* TASK OBJECTIVE *
Pick out each line of the records in which the word "hybrid" appears.

* INPUT MATERIAL *
*** Begin section ***
Machine-learning estimates for real and hypothetical materials (not first-principles results)

We ran ML-r2SCAN with HSE06's shift on amorphous Sn32Te42Se26 (remark: a learned potential made the glass; this method failed a lab check) and found that its estimated band gap energy by the Tauc method is 0.47 eV. When a-SiBON (37.4 at.% Si, 4.2 at.% B, 13.4 at.% O and 45 at.% N) is calculated with ML-r2SCAN with HSE06's shift (remark: a learned potential made the glass; this method failed a lab check), the estimated band gap energy by the Tauc method is 4.65 eV. When a-AlBaBON (28.8 at.% Al, 14.4 at.% Ba, 4.8 at.% B, 26.5 at.% O and 25.5 at.% N) is calculated with ML-r2SCAN with HSE06's shift (remark: a learned potential made the glass; this method failed a lab check), the estimated band gap energy by the Tauc method is 3.54 eV. When amorphous Hf65Si26Al9 oxide is calculated with ML-r2SCAN with HSE06's shift (remark: a learned potential made the glass; this method failed a lab check), the estimated band gap energy by the Tauc method is 5.75 eV. When amorphous P19Ge73S8 is calculated with ML-r2SCAN with HSE06's shift (remark: a learned potential made the glass; this method failed a lab check), the estimated band gap energy by the Tauc method is 0.44 eV. When amorphous titanium bismuth niobium silicon oxide (Bi/(Ti+Bi+Nb+Si) = 0.21, Nb/(Ti+Bi+Nb+Si) = 0.19, Si/(Ti+Bi+Nb+Si) = 0.05) is calculated with ML-r2SCAN with HSE06's shift (remark: a learned potential made the glass; this method failed a lab check), the estimated band gap energy by the Tauc method is 3.86 eV. When amorphous niobium lanthanum zirconium oxide (La/(Nb+La+Zr) = 0.15, Zr/(Nb+La+Zr) = 0.15) is calculated with ML-r2SCAN with HSE06's shift (remark: a learned potential made the glass; this method failed a lab check), the estimated band gap energy by the Tauc method is 4.30 eV. We ran ML-r2SCAN with HSE06's shift on amorphous Ti59Nb22Hf19 oxide (remark: a learned potential made the glass; this method failed a lab check) and found that its estimated band gap energy by the Tauc method is 4.10 eV. When amorphous silicon zirconium yttrium oxide (Zr/(Si+Zr+Y) = 0.26, Y/(Si+Zr+Y) = 0.23) is calculated with ML-r2SCAN with HSE06's shift (remark: a learned potential made the glass; this method failed a lab check), the estimated band gap energy by the Tauc method is 5.74 eV. We ran ML-r2SCAN with HSE06's shift on a-Sb–Se–S (31 at.% Sb, 10 at.% Se and 59 at.% S) (remark: a learned potential made the glass; this method failed a lab check) and found that its estimated band gap energy by the Tauc method is 1.61 eV. When amorphous Ga50Ni32Si18 oxide is calculated with ML-r2SCAN with HSE06's shift (remark: a learned potential made the glass; this method failed a lab check), the estimated band gap energy by the Tauc method is 3.93 eV. When amorphous tantalum zinc hafnium barium oxide (Zn/(Ta+Zn+Hf+Ba) = 0.09, Hf/(Ta+Zn+Hf+Ba) = 0.08, Ba/(Ta+Zn+Hf+Ba) = 0.05) is calculated with ML-r2SCAN with HSE06's shift (remark: a learned potential made the glass; this method failed a lab check), the estimated band gap energy by the Tauc method is 4.71 eV. We ran ML-r2SCAN with HSE06's shift on amorphous scandium boron silicon oxide (B/(Sc+B+Si) = 0.19, Si/(Sc+B+Si) = 0.13) (remark: a learned potential made the glass; this method failed a lab check) and found that its estimated band gap energy by the Tauc method is 5.73 eV. When amorphous hafnium lanthanum silicon oxide (La/(Hf+La+Si) = 0.36, Si/(Hf+La+Si) = 0.1) is calculated with ML-r2SCAN with HSE06's shift (remark: a learned potential made the glass; this method failed a lab check), the estimated band gap energy by the Tauc method is 5.58 eV. We ran ML-r2SCAN with HSE06's shift on amorphous Si73N20B7 oxide (remark: a learned potential made the glass; this method failed a lab check) and found that its estimated band gap energy by the Tauc method is 5.98 eV. When a-YSiZrON (25.7 at.% Y, 10.4 at.% Si, 5.4 at.% Zr, 35.1 at.% O and 23.4 at.% N) is calculated with ML-r2SCAN with HSE06's shift (remark: a learned potential made the glass; this method failed a lab check), the estimated band gap energy by the Tauc method is 3.68 eV. When a-TiON (36.4 at.% Ti, 45.2 at.% O and 18.4 at.% N) is calculated with ML-r2SCAN with HSE06's shift (remark: a learned potential made the glass; this method failed a lab check), the estimated band gap energy by the Tauc method is 3.10 eV. When amorphous silicon titanium aluminum oxide (Ti/(Si+Ti+Al) = 0.26, Al/(Si+Ti+Al) = 0.21) is calculated with ML-r2SCAN with HSE06's shift (remark: a learned potential made the glass; this method failed a lab check), the estimated band gap energy by the Tauc method is 4.58 eV. When a-Bi-Al-O (cation ratio Bi:Al = 93:7) is calculated with ML-r2SCAN with HSE06's shift (remark: a learned potential made the glass; this method failed a lab check), the estimated band gap energy by the Tauc method is 3.01 eV. We ran ML-r2SCAN with HSE06's shift on amorphous silicon lanthanum hafnium oxide (La/(Si+La+Hf) = 0.31, Hf/(Si+La+Hf) = 0.14) (remark: a learned potential made the glass; this method failed a lab check) and found that its estimated band gap energy by the Tauc method is 6.30 eV. We ran ML-r2SCAN with HSE06's shift on a-Sn–Ge–Te (42 at.% Sn, 12 at.% Ge and 46 at.% Te) (remark: a learned potential made the glass; this method failed a lab check) and found that its estimated band gap energy by the Tauc method is 0.33 eV. When a-Fe–As–Te (34 at.% Fe, 46 at.% As and 20 at.% Te) is calculated with ML-r2SCAN with HSE06's shift (remark: a learned potential made the glass; this method failed a lab check), the estimated band gap energy by the Tauc method is 1.42 eV. We ran ML-r2SCAN with HSE06's shift on amorphous P51Sn49 oxynitride with 37% N (remark: a learned potential made the glass; this method failed a lab check) and found that its estimated band gap energy by the Tauc method is 3.42 eV. When amorphous Ge31Sb33S36 is calculated with ML-r2SCAN with HSE06's shift (remark: a learned potential made the glass; this method failed a lab check), the estimated band gap energy by the Tauc method is 0.50 eV.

Neural-network predictions for materials that may not exist.

According to ML-r²SCAN+U shifted to the HSE06 gap, Sr$_2$V$_3$O$_8$ in #12 has an optical absorption coefficient for vertical transitions at a wavelength of 589 nm of 0 per μm.
At the ML-r²SCAN shifted to the HSE06 gap level, AgTbAs$_2$O$_7$ in #5 shows an optical absorption coefficient for vertical transitions at a wavelength of 589 nm of 0 per μm.
At the ML-r²SCAN shifted to the HSE06 gap level, NaInF$_4$ in #14 shows an optical absorption coefficient for vertical transitions at a wavelength of 589 nm of 0 per μm.
At the ML-r²SCAN+rVV10 shifted to the HSE06 gap level, Fr$_2$ZnO$_2$ in #139 shows an optical absorption coefficient for vertical transitions at a wavelength of 589 nm of 0 per μm.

Neural-network predictions for possibly hypothetical materials:

Q: What does ML-DFT (r2SCAN) give for the amorphous Al₂O₃/crystalline Sc interface (remark: a learned potential made the glass; this method failed a lab check)?
A: The effective work function is 3.35 eV.

Task: estimate the ML-r2SCAN+rVV10 with HSE06 band edges result for 1L-PbI₂ in contact with Cu(100) (remark: this method failed a lab check).
Answer: electron barrier -0.16 eV

Q: What does ML-r2SCAN+rVV10 give for glassy Si-B-La-O-N (cation ratio Si:B:La = 59:36:5, N/(N+O) = 0.38) (remark: a learned potential made the glass)?
A: The formation energy is -2.09 eV/atom.

Q: What does ML-hybrid DFT (HSE06) give for fluorine-site selenium in monoclinic Ag₂Zn₃F₈ (space group C2/m) (remark: further charges may be stable)?
A: The transition level above valence band (0/-1) is 1.79 eV.

Task: estimate the ML-HSE06+SOC result for In0.625Al0.375As/In0.125Ga0.875As on InP(001) (remark: this method failed a lab check).
Answer: electron barrier from the first layer into the second -0.23 eV

Q: What does ML-hybrid DFT (HSE06) give for monoclinic NaCoTiO₄ (space group P2₁/m)?
A: The predicted band gap is 3.87 eV.

Task: estimate the ML-DFT (r2SCAN) result for the neutral manganese vacancy in orthorhombic MnBi₄ (space group Pnnm) (in the manganese-rich limit).
Answer: formation energy 0.37 eV

Q: What does ML-DFT (r2SCAN) give for monoclinic Zr₇BeNb₂Bi₂As (space group Pm)?
A: The bulk modulus is 119 GPa.

Task: estimate the ML model of a learned potential result for glassy Ga–Ge–Te (15 at.% Ga, 27 at.% Ge and 58 at.% Te).
Answer: density 5.27 g/cm³

Q: What does ML-DFT (r2SCAN) give for a (100)-oriented orthorhombic Y₃TlC₂ surface (space group Pmmn)?
A: The work function is 3.27 eV.

Task: estimate the ML-DFT (r2SCAN) result for Ru2SeS3 (space group P21).
Answer: electronic permittivity by r2SCAN 14.6

Task: estimate the ML-r2SCAN with HSE06 band edges result for the hydrogen vacancy in monoclinic HBeN (space group P2₁/c) (growth conditions most conducive to defect formation) (remark: further charges may be stable).
Answer: formation energy with Fermi level in mid gap 1.86 eV

Q: What does ML-DFT (r2SCAN) give for glassy Si₀.₄₂Y₀.₃₄Al₀.₂₄Ox (remark: a learned potential made the glass)?
A: The predicted gap with tail states is 4.61 eV.

Task: estimate the ML-DFT (r2SCAN) result for the (111) surface of CsK2P (space group Fm-3m).
Answer: ionization potential 1.55 eV

Q: What does ML-DFT (r2SCAN) give for the amorphous ZrO₂/Re₃La interface, with 7 interfacial O atoms per nm² (remark: a learned potential made the glass; this method failed a lab check)?
A: The effective work function is 3.64 eV.

Q: What does ML-r2SCAN+rVV10 give for glassy Si–Sb–Se (19 at.% Si, 63 at.% Sb and 18 at.% Se) (remark: a learned potential made the glass)?
A: The density is 5.22 g/cm³.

Surrogate-model predictions for possibly hypothetical materials (not calculations).

TiMn3O8 (P1) / ML-HSE06 hybrid DFT / estimated E_g 2.89 eV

{"formula": "Zr5Ge3/Si(001) stack", "xc": "ML-r2SCAN", "energy per unit interface area [J m⁻²]": 0.5}
{"formula": "Zr5Pb3/ZnO(000-1) stack", "xc": "ML-r2SCAN", "energy per unit interface area [J m⁻²]": -3.1}
{"formula": "PtSi on H-terminated diamond(001)", "xc": "ML-r2SCAN", "energy per unit interface area [J m⁻²]": 1.5}
{"formula": "Er5Si3/AlN(10-10) stack", "xc": "ML-r2SCAN", "energy per unit interface area [J m⁻²]": 1.5}
{"formula": "VH2/InAs(001) stack", "xc": "ML-r2SCAN", "energy per unit interface area [J m⁻²]": 1.2}
{"formula": "Ni2Ga3 on BP(001)", "xc": "ML-r2SCAN", "energy per unit interface area [J m⁻²]": 1.4}
{"formula": "HfAl3 on AlGaAs2(001)", "xc": "ML-r2SCAN", "energy per unit interface area [J m⁻²]": 0.9}
{"formula": "Sn/BeTe(110) stack", "xc": "ML-r2SCAN", "energy per unit interface area [J m⁻²]": 0.5}
{"formula": "Cr3Ga on InP(001)", "xc": "ML-r2SCAN", "energy per unit interface area [J m⁻²]": 1.1}
{"formula": "ScB2/BeTe(110) stack", "xc": "ML-r2SCAN", "energy per unit interface area [J m⁻²]": 0.9}
{"formula": "ScGa on H-terminated diamond(111)", "xc": "ML-r2SCAN", "energy per unit interface area [J m⁻²]": 0.3}
{"formula": "Er3Si5 on GaN(0001)", "xc": "ML-r2SCAN", "energy per unit interface area [J m⁻²]": 0.1}
{"formula": "Ni2P/AlN(000-1) stack", "xc": "ML-r2SCAN", "energy per unit interface area [J m⁻²]": 1.8}
{"formula": "MoIr3/GaP(001) stack", "xc": "ML-r2SCAN", "energy per unit interface area [J m⁻²]": 1.2}
{"formula": "GdB2/GaSb(110) stack", "xc": "ML-r2SCAN", "energy per unit interface area [J m⁻²]": 0.4}
{"formula": "Nb2Se/Si(001) stack", "xc": "ML-r2SCAN", "energy per unit interface area [J m⁻²]": 0.7}
{"formula": "Au3In/CdZnTe2(110) stack", "xc": "ML-r2SCAN", "energy per unit interface area [J m⁻²]": 0.4}
{"formula": "Hf2Pd on CdZnTe2(110)", "xc": "ML-r2SCAN", "energy per unit interface area [J m⁻²]": 0.5}
{"formula": "V4As3 on c-BN(001)", "xc": "ML-r2SCAN", "energy per unit interface area [J m⁻²]": 4.2}
{"formula": "Ni2B/O-terminated diamond(111) stack", "xc": "ML-r2SCAN", "energy per unit interface area [J m⁻²]": -3.2}
{"formula": "ReSi/4H-SiC(000-1) stack", "xc": "ML-r2SCAN", "energy per unit interface area [J m⁻²]": 1.9}
{"formula": "Er2Pt on F-terminated diamond(001)", "xc": "ML-r2SCAN", "energy per unit interface area [J m⁻²]": -2.9}
{"formula": "WN/InAlAs2(110) stack", "xc": "ML-r2SCAN", "energy per unit interface area [J m⁻²]": -1.2}
{"formula": "K on 4H-SiC(0001)", "xc": "ML-r2SCAN", "energy per unit interface area [J m⁻²]": 2.3}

# ML estimates for possibly hypothetical materials (not first-principles results)

formula; functional; γ_int [J m⁻²]
Ni2P on InAs(001); ML-r2SCAN meta-GGA; 0.93
MgAg on Ga2AsP(001); ML-r2SCAN meta-GGA; 0.52
film of ScSi on O-terminated diamond(001); ML-r2SCAN meta-GGA; -5.05
film of Nb3Ge on AlGaN2(0001); ML-r2SCAN meta-GGA; 0.70
film of WSi2 on Ga2AsP(110); ML-r2SCAN meta-GGA; 1.88
ZrSi on α-Ga2O3(0001); ML-r2SCAN meta-GGA; -2.80
film of Ta3Sb on InAs(001); ML-r2SCAN meta-GGA; 0.71
film of AuGa on diamond(111); ML-r2SCAN meta-GGA; 3.50
film of Gd5Si3 on 4H-SiC(0001); ML-r2SCAN meta-GGA; 1.56
film of Nb3In on GaSb(001); ML-r2SCAN meta-GGA; 0.59
film of Pd2As on GaP(001); ML-r2SCAN meta-GGA; 0.62
film of LaSi2 on GaN(000-1); ML-r2SCAN meta-GGA; 0.49
film of Pt3Sn on O-terminated diamond(110); ML-r2SCAN meta-GGA; 2.28
IrTe2 on AlGaSb2(110); ML-r2SCAN meta-GGA; 0.32
film of HfAl3 on GaP(001); ML-r2SCAN meta-GGA; 0.88
film of YIn on BeTe(110); ML-r2SCAN meta-GGA; -0.81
Estimates, from a fitted model

compound | ML-estimated direct gap [eV]
CsSe: 2.3
Cd3Hg2TeS4: 1.1
VMg2O3: 3.3
Cs2Sc2Sb2O7: 4.2
Pb0.59Sr0.41Ti0.995Mn0.005O3: 3.5
Hf3Te8O8: 1.5
AlGe6O10: 4.7
Li2InBr5: 4.1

| crystal | symmetry | theory | ionic part of the relative permittivity |
|---|---|---|---|
| Na₉TaMo₂O₆F₁₄ | #14 | ML-DFT (r2SCAN) | 4.20 |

formula & functional & remark & ΔE_form [eV per atom] \\
\hline
amorphous H52Ba30Y18 oxynitride with 43% N & ML-r²SCAN+rVV10 & a learned potential made the glass & -2.0 \\
amorphous In48Hf34Ga18 oxide & ML-r²SCAN+rVV10 & a learned potential made the glass & -2.5 \\
non-crystalline Si₃₂Se₁₉Te₄₉ & ML-r²SCAN+rVV10 & a learned potential made the glass & -0.1 \\
non-crystalline Sn₄Se₉₆ & ML-r²SCAN+rVV10 & a learned potential made the glass & 0.1 \\
non-crystalline Sb₄₈Ga₆Te₄₆ & ML-r²SCAN+rVV10 & a learned potential made the glass & 0.0 \\
amorphous Ge14Se59Te27 & ML-r²SCAN+rVV10 & a learned potential made the glass & 0.0 \\
amorphous Fe61Co20B11C8 & ML-r²SCAN & a learned potential made the glass & 0.1 \\
non-crystalline 96.9ZrO₂-3.1Y₂O₃ (mol%) & ML-r²SCAN+rVV10 & a learned potential made the glass & -3.7 \\
amorphous S71Zn22W7 oxide & ML-r²SCAN+rVV10 & a learned potential made the glass & -1.8 \\
non-crystalline In₀.₆₅Si₀.₃₅O₀.₉₈₂N₀.₄₆₂ & ML-r²SCAN+rVV10 & a learned potential made the glass & -1.7 \\
amorphous P37Se39S24 & ML-r²SCAN+rVV10 & a learned potential made the glass & 0.0 \\
amorphous Ge14P15Te64S7 & ML-r²SCAN+rVV10 & a learned potential made the glass & 0.1 \\
non-crystalline 93B₂O₃-7Al₂O₃ (mol%) & ML-r²SCAN+rVV10 & a learned potential made the glass & -2.6 \\
non-crystalline 74.6TeO₂-17.3HfO₂-4.9La₂O₃-3.2P₂O₅ (mol%) & ML-r²SCAN+rVV10 & a learned potential made the glass & -1.8 \\
amorphous C63Si32H5 at 2.661 g/cm³ & ML-r²SCAN+rVV10 & a learned potential made the glass & 0.4 \\
non-crystalline 55.6HfO₂-26SiO₂-9.5Lu₂O₃-8.9Al₂O₃ (mol%) & ML-r²SCAN+rVV10 & a learned potential made the glass & -3.5 \\
non-crystalline B₄₁H₄₃Ni₉N₇ (density 1.851 g/cm³) & ML-r²SCAN+rVV10 & a learned potential made the glass & -0.1 \\
non-crystalline 47.1Ta₂O₅-41.2TiO₂-11.8GeO₂ (mol%) & ML-r²SCAN+rVV10 & a learned potential made the glass & -3.0 \\
amorphous Si62Co17B12Ta9 & ML-r²SCAN & a learned potential made the glass & 0.1 \\
amorphous Ge34Te22Se44 & ML-r²SCAN+rVV10 & a learned potential made the glass & -0.1 \\
amorphous B53Al47 oxynitride with 30% N & ML-r²SCAN+rVV10 & a learned potential made the glass & -2.3 \\
amorphous As58Ca42 oxynitride with 50% N & ML-r²SCAN+rVV10 & a learned potential made the glass & -1.5 \\
non-crystalline Si₀.₇₈Ca₀.₁₅Al₀.₀₇O₀.₉₀₇N₀.₆₀₅ & ML-r²SCAN+rVV10 & a learned potential made the glass & -2.2 \\
amorphous Hf46Ta30Zr24 oxide & ML-r²SCAN+rVV10 & a learned potential made the glass & -3.5 \\
non-crystalline 73HfO₂-16ZrO₂-11SiO₂ (mol%) & ML-r²SCAN+rVV10 & a learned potential made the glass & -3.6 \\
non-crystalline Sb₄₀Ge₂₃P₂₂Te₁₅ & ML-r²SCAN+rVV10 & a learned potential made the glass & 0.1 \\
amorphous Hf90Fe10 oxide & ML-r²SCAN+rVV10 & a learned potential made the glass & -3.6 \\
non-crystalline 81SnO₂-11WO₃-8TiO₂ (mol%) & ML-r²SCAN+rVV10 & a learned potential made the glass & -1.9 \\
amorphous Al95Nb5 oxide & ML-r²SCAN+rVV10 & a learned potential made the glass & -3.2 \\
amorphous Hf74Y26 oxynitride with 30% N & ML-r²SCAN+rVV10 & a learned potential made the glass & -3.1 \\
non-crystalline Si₀.₇₈Al₀.₂₂O₀.₇₅₆N₀.₇₅₆ & ML-r²SCAN+rVV10 & a learned potential made the glass & -2.0 \\
amorphous Hf77B23 oxide & ML-r²SCAN+rVV10 & a learned potential made the glass & -3.5 \\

Values estimated by a neural network.

Task: estimate the ML-r2SCAN on a learned potential's paths result for Se migration by the vacancy mechanism in Ti3IrSe4 (Pm-3m) (path: the easiest).
Answer: migration energy barrier 1.4 eV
Within ML-DFT-HSE06, orthorhombic NpNb3B4S16 (C222) is found to have an estimated band gap Eg of 0.79 eV.
Within ML-DFT-HSE06, monoclinic Sr2NbV3BiRh3O18 (C2/m) is found to have an estimated band gap Eg of 2.73 eV.
Within ML-DFT-HSE06, monoclinic C8H14K2O12 (P21/c) is found to have an estimated band gap Eg of 6.43 eV.
CsPuTeS6 (Imma) was studied in ML-DFT-HSE06, where its estimated band gap Eg equals 1.22 eV.
Within ML-DFT-HSE06, LaTa3Lu3GeSe14 (P-6) is found to have an estimated band gap Eg of 0.00 eV.
Within ML-DFT-HSE06, tetragonal LiTi4O5 (I4/m) is found to have an estimated band gap Eg of 0.00 eV.
RbOsCl6 (P222) was studied in ML-DFT-HSE06, where its estimated band gap Eg equals 2.14 eV.
Cs2SbBr6 (Fm-3m) was studied in ML-DFT-HSE06, where its estimated band gap Eg equals 0.00 eV.
Within ML-DFT-HSE06, triclinic Ba3F10 (P1) is found to have an estimated band gap Eg of 3.07 eV.
orthorhombic DyICl2 (Cmcm) was studied in ML-DFT-HSE06 (remark: 4f levels left out), where its estimated band gap Eg equals 3.50 eV.
Within ML-DFT-HSE06, rhombohedral NaBiSiO5 (R3m) is found to have an estimated band gap Eg of 2.37 eV.
orthorhombic Mn2MgSiW3S (Cmmm) was studied in ML-DFT-HSE06, where its estimated band gap Eg equals 0.00 eV.
Within ML-DFT-HSE06, monoclinic Rb2CsTlCl4 (P2/m) is found to have an estimated band gap Eg of 5.05 eV.
Within ML-DFT-HSE06, monoclinic Ba3Mo2As4 (Cm) is found to have an estimated band gap Eg of 0.00 eV.
Within ML-G0W0 with spin-orbit coupling, tetragonal TlCd2GaSe4 (I-42m) is found to have an estimated band gap Eg of 1.96 eV.
Within ML-DFT-HSE06, tetragonal Sr3TiBO6 (I41/amd) is found to have an estimated band gap Eg of 2.12 eV.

# Estimates from a network trained on simulations for known or invented materials (not simulated directly)

AuF [Cmce] by ML-r2SCAN+rVV10 → shear modulus 13.2 GPa
PrNi2AlSi2 [Ama2], Ni and Si on each other's sites, charge: 0 by ML-r²SCAN → energy to exchange two nearby atoms 1.52 eV
In₃Ta₂ [P-3m1], In and Ta on each other's sites, charge: 0 by ML-r²SCAN → energy to exchange two nearby atoms 1.67 eV
LiSiBO₄ [I-4] by ML-r²SCAN → static dielectric constant 5.81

{"formula": "Al5 Au8 La1 Rh5 Zn4", "sg": "I4/mmm, no. 139", "xc": "ML-DFT (r2SCAN)", "Im(ε) at 633 nm": 16}
{"formula": "Ca1 La1 Y14", "sg": "Amm2, no. 38", "xc": "ML-DFT (r2SCAN)", "Im(ε) at 633 nm": 17}
{"formula": "Co20 Fe3 Ir3 Sn8 Sr6", "sg": "Imma, no. 74", "xc": "ML-DFT (r2SCAN)", "Im(ε) at 633 nm": 20}
{"formula": "Cu2 P2 Zr1", "sg": "P-3m1, no. 164", "xc": "ML-DFT (r2SCAN)", "Im(ε) at 633 nm": 16}
{"formula": "Ni1 Pt6 Rh1 Ru10 Y6", "sg": "Immm, no. 71", "xc": "ML-DFT (r2SCAN)", "Im(ε) at 633 nm": 29}
{"formula": "Au6 Pd1 Zn5", "sg": "C2/m, no. 12", "xc": "ML-DFT (r2SCAN)", "Im(ε) at 633 nm": 9}
{"formula": "H3 Pa1", "sg": "Pm-3n, no. 223", "xc": "ML-DFT (r2SCAN)", "Im(ε) at 633 nm": 8}
{"formula": "Ga1 La6 Ru2 Sc1", "sg": "R3, no. 146", "xc": "ML-DFT (r2SCAN)", "Im(ε) at 633 nm": 22}
{"formula": "Ag2 Pd4 Pt1", "sg": "I4/mmm, no. 139", "xc": "ML-DFT (r2SCAN)", "Im(ε) at 633 nm": 17}
{"formula": "Ca4 Co6 Y2 Zn3", "sg": "P42/nmc, no. 137", "xc": "ML-DFT (r2SCAN)", "Im(ε) at 633 nm": 18}
{"formula": "C1 In2 Ir1 Ta2 Ti4", "sg": "P4/nmm, no. 129", "xc": "ML-DFT (r2SCAN)", "Im(ε) at 633 nm": 24}
{"formula": "Al4 Au2 Ba9 Ga2 Pd4", "sg": "Immm, no. 71", "xc": "ML-DFT (r2SCAN)", "Im(ε) at 633 nm": 13}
According to ML-r²SCAN+rVV10 with HSE06 band edges, Al₃Sc(111)/Sr-terminated SrHfO₃(010) (orthorhombic perovskite structure) has an electron injection barrier of 1.60 eV.
At the ML-r²SCAN+rVV10 with HSE06 band edges level, In(101)/Ga₂O₃(011̄2) (corundum structure) shows an electron injection barrier of 0.91 eV.
According to ML-r²SCAN+rVV10 with HSE06 band edges, Fe(110)/Zr-terminated CaZrO₃(010) (orthorhombic perovskite structure) has an electron injection barrier of 2.04 eV.
According to ML-r²SCAN+rVV10 with HSE06 band edges, CuPd(110)/MgAl₂O₄(001) (spinel structure) has an electron injection barrier of 3.58 eV.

ML-r2SCAN+rVV10 predicts that Th₂Mg₃Bi₃ (#193) has a mean interband ε2 from 800 to 2500 nm of 24.1.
*** End section ***
* REPLY TO THE EXERCISE *
Q: What does ML-hybrid DFT (HSE06) give for fluorine-site selenium in monoclinic Ag₂Zn₃F₈ (space group C2/m) (remark: further charges may be stable)?
Q: What does ML-hybrid DFT (HSE06) give for monoclinic NaCoTiO₄ (space group P2₁/m)?
TiMn3O8 (P1) / ML-HSE06 hybrid DFT / estimated E_g 2.89 eV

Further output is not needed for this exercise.